TASK DIRECTIONS:
Through the line that contains "Sr16ThHf15O48 (P-1), relaxed", return the data below exactly, starting at its first line; leave the rest out.

═══ EXCERPTED DATA

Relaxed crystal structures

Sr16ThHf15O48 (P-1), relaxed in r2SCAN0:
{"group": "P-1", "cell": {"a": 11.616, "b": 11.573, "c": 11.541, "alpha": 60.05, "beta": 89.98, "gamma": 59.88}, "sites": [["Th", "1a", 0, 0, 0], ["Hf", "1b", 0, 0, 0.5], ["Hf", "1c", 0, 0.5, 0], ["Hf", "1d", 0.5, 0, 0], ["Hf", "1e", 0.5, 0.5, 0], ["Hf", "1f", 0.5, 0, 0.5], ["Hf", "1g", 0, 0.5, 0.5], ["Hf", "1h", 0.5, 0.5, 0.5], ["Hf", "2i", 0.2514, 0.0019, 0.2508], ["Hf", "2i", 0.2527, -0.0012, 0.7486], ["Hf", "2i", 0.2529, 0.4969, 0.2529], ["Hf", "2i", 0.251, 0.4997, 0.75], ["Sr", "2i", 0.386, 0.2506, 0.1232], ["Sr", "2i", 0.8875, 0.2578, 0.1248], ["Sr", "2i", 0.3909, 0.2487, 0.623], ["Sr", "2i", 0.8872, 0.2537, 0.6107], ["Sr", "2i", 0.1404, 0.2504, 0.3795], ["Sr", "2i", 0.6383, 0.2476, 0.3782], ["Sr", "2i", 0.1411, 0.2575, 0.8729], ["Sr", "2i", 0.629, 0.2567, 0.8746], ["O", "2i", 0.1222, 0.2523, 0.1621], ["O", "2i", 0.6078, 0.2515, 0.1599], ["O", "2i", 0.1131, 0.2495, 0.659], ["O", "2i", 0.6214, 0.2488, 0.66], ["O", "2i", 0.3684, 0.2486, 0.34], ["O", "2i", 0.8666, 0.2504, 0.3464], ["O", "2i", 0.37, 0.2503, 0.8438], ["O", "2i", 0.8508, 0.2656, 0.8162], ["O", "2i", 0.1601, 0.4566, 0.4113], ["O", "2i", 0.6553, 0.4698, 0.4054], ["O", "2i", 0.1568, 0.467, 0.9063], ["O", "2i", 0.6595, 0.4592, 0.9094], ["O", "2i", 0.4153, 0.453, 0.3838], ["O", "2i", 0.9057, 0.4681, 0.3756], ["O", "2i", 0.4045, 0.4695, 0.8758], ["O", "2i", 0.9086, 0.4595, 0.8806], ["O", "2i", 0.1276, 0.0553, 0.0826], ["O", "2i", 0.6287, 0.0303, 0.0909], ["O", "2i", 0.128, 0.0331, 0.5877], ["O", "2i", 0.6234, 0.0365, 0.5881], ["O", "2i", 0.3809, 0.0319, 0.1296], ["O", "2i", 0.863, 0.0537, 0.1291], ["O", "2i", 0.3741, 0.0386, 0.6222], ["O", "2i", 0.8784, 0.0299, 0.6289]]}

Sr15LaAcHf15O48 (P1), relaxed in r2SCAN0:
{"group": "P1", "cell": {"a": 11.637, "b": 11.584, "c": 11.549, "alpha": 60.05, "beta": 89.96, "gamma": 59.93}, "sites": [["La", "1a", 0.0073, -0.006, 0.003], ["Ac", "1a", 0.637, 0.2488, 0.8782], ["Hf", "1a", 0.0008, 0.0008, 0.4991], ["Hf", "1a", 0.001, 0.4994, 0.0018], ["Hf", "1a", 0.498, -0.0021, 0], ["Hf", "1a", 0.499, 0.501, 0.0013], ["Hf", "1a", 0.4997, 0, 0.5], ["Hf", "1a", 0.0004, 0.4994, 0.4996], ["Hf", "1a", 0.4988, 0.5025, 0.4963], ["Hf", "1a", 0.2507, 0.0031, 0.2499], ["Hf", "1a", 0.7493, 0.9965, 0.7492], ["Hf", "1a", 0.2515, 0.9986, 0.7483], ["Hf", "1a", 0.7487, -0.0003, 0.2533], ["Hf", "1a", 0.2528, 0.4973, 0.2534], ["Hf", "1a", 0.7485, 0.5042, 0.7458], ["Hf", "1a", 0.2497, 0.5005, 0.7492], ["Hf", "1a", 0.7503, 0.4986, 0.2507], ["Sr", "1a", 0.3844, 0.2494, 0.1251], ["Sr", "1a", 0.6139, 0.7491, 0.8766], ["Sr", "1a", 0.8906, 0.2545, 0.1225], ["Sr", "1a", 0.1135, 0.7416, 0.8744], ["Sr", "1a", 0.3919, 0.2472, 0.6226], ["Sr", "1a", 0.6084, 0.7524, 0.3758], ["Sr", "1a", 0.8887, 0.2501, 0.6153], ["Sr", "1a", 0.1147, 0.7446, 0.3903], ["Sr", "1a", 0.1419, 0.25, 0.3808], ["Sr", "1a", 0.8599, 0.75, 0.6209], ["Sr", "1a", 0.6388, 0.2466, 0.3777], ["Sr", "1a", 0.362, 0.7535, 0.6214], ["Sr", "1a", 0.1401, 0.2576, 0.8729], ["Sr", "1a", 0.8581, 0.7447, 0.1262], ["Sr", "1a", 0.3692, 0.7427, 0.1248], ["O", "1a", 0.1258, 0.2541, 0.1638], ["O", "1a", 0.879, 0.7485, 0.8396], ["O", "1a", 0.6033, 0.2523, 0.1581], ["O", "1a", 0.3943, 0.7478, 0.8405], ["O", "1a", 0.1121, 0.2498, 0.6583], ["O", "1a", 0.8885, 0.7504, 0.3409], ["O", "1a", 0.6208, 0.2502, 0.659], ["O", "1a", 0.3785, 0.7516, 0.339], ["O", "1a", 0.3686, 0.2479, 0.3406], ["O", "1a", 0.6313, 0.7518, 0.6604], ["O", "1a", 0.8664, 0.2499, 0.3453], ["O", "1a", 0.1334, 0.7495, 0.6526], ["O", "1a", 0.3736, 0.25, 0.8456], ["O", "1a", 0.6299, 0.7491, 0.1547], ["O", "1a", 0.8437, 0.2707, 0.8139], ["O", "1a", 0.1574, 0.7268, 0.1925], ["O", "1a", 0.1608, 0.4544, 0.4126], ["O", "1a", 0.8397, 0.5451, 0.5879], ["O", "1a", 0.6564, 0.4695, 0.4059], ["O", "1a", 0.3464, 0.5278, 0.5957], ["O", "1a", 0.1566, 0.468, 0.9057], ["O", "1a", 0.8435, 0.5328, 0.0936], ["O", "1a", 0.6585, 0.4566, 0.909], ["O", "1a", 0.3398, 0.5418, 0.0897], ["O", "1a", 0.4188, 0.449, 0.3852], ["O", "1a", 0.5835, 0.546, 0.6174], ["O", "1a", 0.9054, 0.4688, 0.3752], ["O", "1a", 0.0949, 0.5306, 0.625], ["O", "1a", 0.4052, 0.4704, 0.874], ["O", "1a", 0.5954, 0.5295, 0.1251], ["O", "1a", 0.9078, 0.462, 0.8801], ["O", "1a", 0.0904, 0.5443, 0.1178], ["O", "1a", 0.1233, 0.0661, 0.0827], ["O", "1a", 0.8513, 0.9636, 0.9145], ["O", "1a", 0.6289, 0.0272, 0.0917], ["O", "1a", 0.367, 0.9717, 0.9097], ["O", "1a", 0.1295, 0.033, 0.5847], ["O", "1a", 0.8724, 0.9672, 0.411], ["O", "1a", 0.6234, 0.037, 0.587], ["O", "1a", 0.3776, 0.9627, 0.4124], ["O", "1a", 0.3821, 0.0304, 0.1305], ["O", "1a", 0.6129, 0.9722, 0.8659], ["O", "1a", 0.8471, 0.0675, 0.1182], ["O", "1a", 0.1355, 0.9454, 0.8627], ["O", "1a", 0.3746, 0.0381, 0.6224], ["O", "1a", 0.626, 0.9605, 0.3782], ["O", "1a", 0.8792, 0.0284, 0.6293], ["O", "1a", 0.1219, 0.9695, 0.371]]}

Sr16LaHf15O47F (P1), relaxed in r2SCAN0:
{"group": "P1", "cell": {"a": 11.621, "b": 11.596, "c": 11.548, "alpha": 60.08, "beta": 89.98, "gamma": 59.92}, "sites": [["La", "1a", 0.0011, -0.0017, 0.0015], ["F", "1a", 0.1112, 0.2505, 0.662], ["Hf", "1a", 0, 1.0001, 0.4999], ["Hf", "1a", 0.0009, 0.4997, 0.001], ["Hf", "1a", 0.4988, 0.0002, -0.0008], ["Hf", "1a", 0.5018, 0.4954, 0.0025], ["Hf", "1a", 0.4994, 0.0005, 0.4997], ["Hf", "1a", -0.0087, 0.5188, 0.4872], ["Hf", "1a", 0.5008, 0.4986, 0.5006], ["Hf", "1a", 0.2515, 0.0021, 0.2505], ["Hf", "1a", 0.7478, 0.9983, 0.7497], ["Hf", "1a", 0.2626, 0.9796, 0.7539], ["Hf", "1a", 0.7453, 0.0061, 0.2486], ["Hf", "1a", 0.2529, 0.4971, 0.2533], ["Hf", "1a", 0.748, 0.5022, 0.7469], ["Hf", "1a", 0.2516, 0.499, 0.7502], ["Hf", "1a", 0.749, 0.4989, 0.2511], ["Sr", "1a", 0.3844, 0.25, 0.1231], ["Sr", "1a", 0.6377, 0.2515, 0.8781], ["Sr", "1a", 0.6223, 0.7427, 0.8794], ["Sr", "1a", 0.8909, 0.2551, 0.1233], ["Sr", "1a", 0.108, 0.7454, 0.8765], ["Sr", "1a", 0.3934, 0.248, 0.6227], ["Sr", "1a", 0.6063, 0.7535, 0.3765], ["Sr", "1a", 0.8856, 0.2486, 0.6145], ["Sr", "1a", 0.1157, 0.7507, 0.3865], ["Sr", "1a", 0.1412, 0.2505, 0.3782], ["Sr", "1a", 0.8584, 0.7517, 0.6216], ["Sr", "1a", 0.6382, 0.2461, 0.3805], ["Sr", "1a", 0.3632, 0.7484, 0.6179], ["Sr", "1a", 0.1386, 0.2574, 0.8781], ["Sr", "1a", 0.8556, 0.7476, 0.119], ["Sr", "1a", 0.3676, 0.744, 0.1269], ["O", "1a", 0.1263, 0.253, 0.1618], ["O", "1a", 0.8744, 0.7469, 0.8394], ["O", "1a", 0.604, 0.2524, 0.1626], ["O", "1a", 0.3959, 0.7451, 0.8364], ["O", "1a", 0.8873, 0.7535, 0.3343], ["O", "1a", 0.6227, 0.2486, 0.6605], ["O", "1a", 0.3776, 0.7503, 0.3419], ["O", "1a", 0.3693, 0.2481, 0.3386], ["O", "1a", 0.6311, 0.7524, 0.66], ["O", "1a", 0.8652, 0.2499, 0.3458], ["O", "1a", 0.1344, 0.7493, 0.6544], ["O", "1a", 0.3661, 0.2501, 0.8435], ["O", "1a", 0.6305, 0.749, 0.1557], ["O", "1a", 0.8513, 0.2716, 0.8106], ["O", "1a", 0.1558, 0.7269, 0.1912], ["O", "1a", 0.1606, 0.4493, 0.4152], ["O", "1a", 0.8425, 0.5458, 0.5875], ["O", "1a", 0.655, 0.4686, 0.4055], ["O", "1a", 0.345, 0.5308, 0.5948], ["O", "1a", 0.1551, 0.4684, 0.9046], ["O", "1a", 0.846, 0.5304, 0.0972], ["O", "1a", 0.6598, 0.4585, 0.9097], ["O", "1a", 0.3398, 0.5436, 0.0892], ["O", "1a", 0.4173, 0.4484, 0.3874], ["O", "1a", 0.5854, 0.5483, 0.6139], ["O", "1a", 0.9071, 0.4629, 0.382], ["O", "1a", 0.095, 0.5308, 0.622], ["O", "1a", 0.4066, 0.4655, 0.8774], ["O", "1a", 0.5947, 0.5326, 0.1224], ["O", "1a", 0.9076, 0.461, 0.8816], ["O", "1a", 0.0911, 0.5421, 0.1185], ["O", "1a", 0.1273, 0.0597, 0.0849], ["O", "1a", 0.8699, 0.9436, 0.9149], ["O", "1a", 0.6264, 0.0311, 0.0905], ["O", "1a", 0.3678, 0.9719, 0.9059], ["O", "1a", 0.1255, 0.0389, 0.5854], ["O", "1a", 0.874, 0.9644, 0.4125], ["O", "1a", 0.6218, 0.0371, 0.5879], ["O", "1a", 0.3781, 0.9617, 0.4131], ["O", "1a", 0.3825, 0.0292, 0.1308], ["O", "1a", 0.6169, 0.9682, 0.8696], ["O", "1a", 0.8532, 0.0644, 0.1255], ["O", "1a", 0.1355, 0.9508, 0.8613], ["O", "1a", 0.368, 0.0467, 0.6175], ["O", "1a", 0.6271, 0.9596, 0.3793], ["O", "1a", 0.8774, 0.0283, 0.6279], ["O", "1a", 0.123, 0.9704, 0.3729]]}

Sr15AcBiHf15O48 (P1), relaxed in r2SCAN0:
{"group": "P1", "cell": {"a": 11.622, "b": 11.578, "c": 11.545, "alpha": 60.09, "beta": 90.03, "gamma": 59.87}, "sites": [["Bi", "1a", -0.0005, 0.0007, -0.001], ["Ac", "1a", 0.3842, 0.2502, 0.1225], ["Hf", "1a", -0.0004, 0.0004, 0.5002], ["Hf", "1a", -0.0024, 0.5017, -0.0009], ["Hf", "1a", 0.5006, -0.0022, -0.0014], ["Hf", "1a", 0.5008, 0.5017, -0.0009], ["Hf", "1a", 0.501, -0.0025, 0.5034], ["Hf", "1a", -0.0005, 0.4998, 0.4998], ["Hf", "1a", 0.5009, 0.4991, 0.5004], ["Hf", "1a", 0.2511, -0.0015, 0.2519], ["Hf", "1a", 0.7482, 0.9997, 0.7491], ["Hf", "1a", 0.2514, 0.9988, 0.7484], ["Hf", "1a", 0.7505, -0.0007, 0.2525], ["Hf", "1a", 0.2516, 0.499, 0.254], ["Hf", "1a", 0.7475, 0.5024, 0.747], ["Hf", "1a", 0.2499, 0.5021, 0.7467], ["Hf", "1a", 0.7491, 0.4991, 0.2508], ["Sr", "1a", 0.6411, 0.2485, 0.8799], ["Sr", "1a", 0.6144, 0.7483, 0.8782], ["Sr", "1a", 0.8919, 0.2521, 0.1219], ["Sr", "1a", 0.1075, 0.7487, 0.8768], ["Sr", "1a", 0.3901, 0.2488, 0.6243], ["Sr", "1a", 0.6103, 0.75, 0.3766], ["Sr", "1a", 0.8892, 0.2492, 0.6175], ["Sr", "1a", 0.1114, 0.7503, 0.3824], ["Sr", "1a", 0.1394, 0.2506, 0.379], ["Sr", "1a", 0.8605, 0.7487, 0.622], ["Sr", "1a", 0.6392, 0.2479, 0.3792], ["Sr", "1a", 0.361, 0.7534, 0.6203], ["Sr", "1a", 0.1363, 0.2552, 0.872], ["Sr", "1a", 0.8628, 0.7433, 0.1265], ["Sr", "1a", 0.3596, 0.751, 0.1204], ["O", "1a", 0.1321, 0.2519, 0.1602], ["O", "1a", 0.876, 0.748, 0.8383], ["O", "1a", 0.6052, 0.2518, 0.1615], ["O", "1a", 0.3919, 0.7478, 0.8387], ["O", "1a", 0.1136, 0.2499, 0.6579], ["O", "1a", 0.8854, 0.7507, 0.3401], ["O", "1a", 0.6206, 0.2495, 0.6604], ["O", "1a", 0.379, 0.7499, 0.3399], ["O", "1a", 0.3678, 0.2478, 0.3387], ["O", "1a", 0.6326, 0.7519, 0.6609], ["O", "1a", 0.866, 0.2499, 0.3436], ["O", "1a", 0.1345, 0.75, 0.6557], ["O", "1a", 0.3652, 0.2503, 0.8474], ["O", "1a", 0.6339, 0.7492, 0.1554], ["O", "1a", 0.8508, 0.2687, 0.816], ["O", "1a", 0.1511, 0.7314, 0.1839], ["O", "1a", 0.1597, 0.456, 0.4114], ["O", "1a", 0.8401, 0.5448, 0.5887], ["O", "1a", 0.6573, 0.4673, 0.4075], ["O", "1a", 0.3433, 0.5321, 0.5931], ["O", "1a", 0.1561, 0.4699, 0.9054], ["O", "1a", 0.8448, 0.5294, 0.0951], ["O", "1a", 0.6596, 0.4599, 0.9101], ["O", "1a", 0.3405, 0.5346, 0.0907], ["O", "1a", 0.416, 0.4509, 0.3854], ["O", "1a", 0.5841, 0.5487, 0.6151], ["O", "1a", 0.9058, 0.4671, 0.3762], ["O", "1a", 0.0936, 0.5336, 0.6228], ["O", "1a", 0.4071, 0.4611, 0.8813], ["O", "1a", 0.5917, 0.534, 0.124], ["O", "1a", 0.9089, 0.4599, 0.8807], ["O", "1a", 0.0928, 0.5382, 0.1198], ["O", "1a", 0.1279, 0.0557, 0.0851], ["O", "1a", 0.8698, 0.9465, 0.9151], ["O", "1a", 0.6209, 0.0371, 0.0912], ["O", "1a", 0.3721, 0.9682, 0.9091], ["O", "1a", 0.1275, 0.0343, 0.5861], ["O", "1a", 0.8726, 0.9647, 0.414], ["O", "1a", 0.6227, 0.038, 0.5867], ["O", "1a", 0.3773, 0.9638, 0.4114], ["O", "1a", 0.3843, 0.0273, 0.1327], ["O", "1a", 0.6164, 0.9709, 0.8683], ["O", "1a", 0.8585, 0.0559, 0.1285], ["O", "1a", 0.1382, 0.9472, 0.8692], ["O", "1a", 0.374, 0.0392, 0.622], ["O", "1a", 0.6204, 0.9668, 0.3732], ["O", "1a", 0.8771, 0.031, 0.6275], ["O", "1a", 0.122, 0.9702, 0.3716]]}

══════

REPLY:
Relaxed crystal structures

Sr16ThHf15O48 (P-1), relaxed in r2SCAN0:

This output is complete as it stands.